▸ **WORK REQUIRED**
Please take the records that follow and repeat exactly the lines starting with the line with "Q: What does surrogate r2SCAN+rVV10 give for Fd-3m" and going on through the line with "A: The work of separation is 2.6 J/m^2.".

▸ **TASK MATERIAL**
━━━━━━━━━━━━━━━━━━━━

Estimates for ideal, clean interfaces

Q: What does surrogate r2SCAN+rVV10 give for P-62m Pd2Si(10-10) on Pmn21 WTe2(001)?
A: The work of separation is 1.3 J/m^2.

Task: estimate the surrogate r2SCAN+rVV10 result for tetragonal Hf₂Ge(211)/cubic PbS(111) (remark: this method failed a lab check: work of separation).
Answer: work of separation 1.5 J/m^2

Task: estimate the surrogate r2SCAN+rVV10 result for Pnma GeSe(001) on Fm-3m BaF2(111).
Answer: work of separation 0.2 J/m^2

Q: What does surrogate r2SCAN+rVV10 give for tetragonal Nb₅Te₄(100)/cubic Sc₄C₃(110) (remark: this method failed a lab check: work of separation)?
A: The work of separation is 1.3 J/m^2.

Task: estimate the surrogate r2SCAN+rVV10 result for tetragonal Ni₃P(110)/hexagonal C(0001).
Answer: work of separation 0.4 J/m^2

Q: What does surrogate r2SCAN+rVV10 give for Fd-3m LiGa(100) on Fm-3m Cu(111)?
A: The work of separation is 2.2 J/m^2.

Q: What does surrogate r2SCAN+rVV10 give for I4/mcm Mo2B(101) on F-43m AlSb(110) (remark: this method failed a lab check: work of separation)?
A: The work of separation is 2.6 J/m^2.

Task: estimate the surrogate r2SCAN+rVV10 result for Fm-3m Rh2P(100) on I4/mmm La2BiO2(103).
Answer: work of separation 2.4 J/m^2

Task: estimate the surrogate r2SCAN+rVV10 result for Pm-3m NbO(100) on Fm-3m Au(110).
Answer: work of separation 3.3 J/m^2

Task: estimate the surrogate r2SCAN+rVV10 result for Pt₃Sn(111) on top of KMgF₃(110) (remark: this method failed a lab check: a work of adhesion's change between two substrates).
Answer: work of separation 0.5 J/m^2

Task: estimate the surrogate r2SCAN+rVV10 result for Im-3m Fe(110) on P4/mmm TiAlN2(001) [rock salt (100)].
Answer: work of separation 3 J/m^2

Q: What does surrogate r2SCAN+rVV10 give for cubic HoTl(110)/rock-salt NbN(100)?
A: The work of separation is 2 J/m^2.

Q: What does surrogate r2SCAN+rVV10 give for CuPd(110) on top of MgO(001) (remark: this method failed a lab check: a work of adhesion's change between two substrates)?
A: The work of separation is 1 J/m^2.

Task: estimate the surrogate r2SCAN+rVV10 result for Pa-3 PtP2(110) on P-4m2 AlInP2(100) [zincblende (110)].
Answer: work of separation 2.1 J/m^2

Q: What does surrogate r2SCAN+rVV10 give for rhombohedral MgPSe₃(0001)/hexagonal MoSe₂(0001)?
A: The work of separation is 0.3 J/m^2.

Task: estimate the surrogate r2SCAN+rVV10 result for Fm-3m Cu(110) on Pmmn Ag3Sn(100).
Answer: work of separation 2.5 J/m^2

Q: What does surrogate r2SCAN+rVV10 give for hexagonal WC(112̄0)/face-centered cubic Pd(110)?
A: The work of separation is 4.7 J/m^2.

Q: What does surrogate r2SCAN+rVV10 give for tetragonal Ta₂Ni(101)/cubic Ir(100)?
A: The work of separation is 6.2 J/m^2.

Task: estimate the surrogate r2SCAN+rVV10 result for tetragonal TiAl(101)/L12 ScRh₃(111).
Answer: work of separation 4.9 J/m^2

Q: What does surrogate r2SCAN+rVV10 give for tetragonal SrNb₄O₆(001)/high-temperature BaGeO₃(001) (remark: this method failed a lab check: work of separation)?
A: The work of separation is 1 J/m^2.

Task: estimate the surrogate r2SCAN+rVV10 result for Cmcm BaPd(111) on P63/mmc Ti(0001).
Answer: work of separation 2.5 J/m^2

Q: What does surrogate r2SCAN+rVV10 give for Pnma Sr2Ge(001) on Pmc21 AlGaN2(010) [wurtzite (10-10)]?
A: The work of separation is 1.4 J/m^2.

━━━━━━━━━━━━━━━━━━━━

▸ **OUTPUT FOR THIS EXERCISE**
Q: What does surrogate r2SCAN+rVV10 give for Fd-3m LiGa(100) on Fm-3m Cu(111)?
A: The work of separation is 2.2 J/m^2.

Q: What does surrogate r2SCAN+rVV10 give for I4/mcm Mo2B(101) on F-43m AlSb(110) (remark: this method failed a lab check: work of separation)?
A: The work of separation is 2.6 J/m^2.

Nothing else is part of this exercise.